Output the data as it stands. Each line must match exactly.

==================================================

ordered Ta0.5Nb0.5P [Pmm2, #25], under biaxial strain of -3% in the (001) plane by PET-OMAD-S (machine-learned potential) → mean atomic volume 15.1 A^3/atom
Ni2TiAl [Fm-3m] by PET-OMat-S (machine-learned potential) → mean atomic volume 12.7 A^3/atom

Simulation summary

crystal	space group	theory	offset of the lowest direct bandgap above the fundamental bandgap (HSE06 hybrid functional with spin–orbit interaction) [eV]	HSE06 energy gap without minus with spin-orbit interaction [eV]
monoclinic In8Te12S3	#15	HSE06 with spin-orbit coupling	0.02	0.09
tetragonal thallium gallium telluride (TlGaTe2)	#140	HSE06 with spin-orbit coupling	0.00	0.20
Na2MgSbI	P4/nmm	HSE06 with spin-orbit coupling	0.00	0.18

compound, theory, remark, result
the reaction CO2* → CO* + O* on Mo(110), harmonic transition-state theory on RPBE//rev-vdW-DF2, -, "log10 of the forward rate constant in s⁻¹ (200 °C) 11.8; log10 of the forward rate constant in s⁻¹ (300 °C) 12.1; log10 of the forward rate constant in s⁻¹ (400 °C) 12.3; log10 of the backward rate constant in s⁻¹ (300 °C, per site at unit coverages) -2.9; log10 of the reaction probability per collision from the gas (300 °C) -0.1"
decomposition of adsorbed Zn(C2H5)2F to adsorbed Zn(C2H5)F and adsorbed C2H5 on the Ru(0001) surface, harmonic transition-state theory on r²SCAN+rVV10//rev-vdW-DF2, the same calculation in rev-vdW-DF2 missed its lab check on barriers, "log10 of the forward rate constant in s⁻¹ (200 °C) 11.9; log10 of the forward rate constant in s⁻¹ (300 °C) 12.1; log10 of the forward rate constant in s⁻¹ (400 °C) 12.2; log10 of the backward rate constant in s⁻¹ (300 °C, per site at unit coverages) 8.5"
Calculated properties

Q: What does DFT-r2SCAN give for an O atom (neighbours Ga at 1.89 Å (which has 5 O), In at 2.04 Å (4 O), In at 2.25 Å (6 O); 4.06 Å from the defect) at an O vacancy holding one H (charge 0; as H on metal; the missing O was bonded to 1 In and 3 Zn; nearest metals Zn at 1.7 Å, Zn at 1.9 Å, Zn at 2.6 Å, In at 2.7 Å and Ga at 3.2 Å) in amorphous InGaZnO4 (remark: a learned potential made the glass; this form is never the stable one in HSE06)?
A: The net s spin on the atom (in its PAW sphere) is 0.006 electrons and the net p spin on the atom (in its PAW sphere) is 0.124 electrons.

==================================================

» WRITTEN ANSWER
ordered Ta0.5Nb0.5P [Pmm2, #25], under biaxial strain of -3% in the (001) plane by PET-OMAD-S (machine-learned potential) → mean atomic volume 15.1 A^3/atom
Ni2TiAl [Fm-3m] by PET-OMat-S (machine-learned potential) → mean atomic volume 12.7 A^3/atom

Simulation summary

crystal	space group	theory	offset of the lowest direct bandgap above the fundamental bandgap (HSE06 hybrid functional with spin–orbit interaction) [eV]	HSE06 energy gap without minus with spin-orbit interaction [eV]
monoclinic In8Te12S3	#15	HSE06 with spin-orbit coupling	0.02	0.09
tetragonal thallium gallium telluride (TlGaTe2)	#140	HSE06 with spin-orbit coupling	0.00	0.20
Na2MgSbI	P4/nmm	HSE06 with spin-orbit coupling	0.00	0.18

compound, theory, remark, result
the reaction CO2* → CO* + O* on Mo(110), harmonic transition-state theory on RPBE//rev-vdW-DF2, -, "log10 of the forward rate constant in s⁻¹ (200 °C) 11.8; log10 of the forward rate constant in s⁻¹ (300 °C) 12.1; log10 of the forward rate constant in s⁻¹ (400 °C) 12.3; log10 of the backward rate constant in s⁻¹ (300 °C, per site at unit coverages) -2.9; log10 of the reaction probability per collision from the gas (300 °C) -0.1"
decomposition of adsorbed Zn(C2H5)2F to adsorbed Zn(C2H5)F and adsorbed C2H5 on the Ru(0001) surface, harmonic transition-state theory on r²SCAN+rVV10//rev-vdW-DF2, the same calculation in rev-vdW-DF2 missed its lab check on barriers, "log10 of the forward rate constant in s⁻¹ (200 °C) 11.9; log10 of the forward rate constant in s⁻¹ (300 °C) 12.1; log10 of the forward rate constant in s⁻¹ (400 °C) 12.2; log10 of the backward rate constant in s⁻¹ (300 °C, per site at unit coverages) 8.5"
Calculated properties

Q: What does DFT-r2SCAN give for an O atom (neighbours Ga at 1.89 Å (which has 5 O), In at 2.04 Å (4 O), In at 2.25 Å (6 O); 4.06 Å from the defect) at an O vacancy holding one H (charge 0; as H on metal; the missing O was bonded to 1 In and 3 Zn; nearest metals Zn at 1.7 Å, Zn at 1.9 Å, Zn at 2.6 Å, In at 2.7 Å and Ga at 3.2 Å) in amorphous InGaZnO4 (remark: a learned potential made the glass; this form is never the stable one in HSE06)?
A: The net s spin on the atom (in its PAW sphere) is 0.006 electrons and the net p spin on the atom (in its PAW sphere) is 0.124 electrons.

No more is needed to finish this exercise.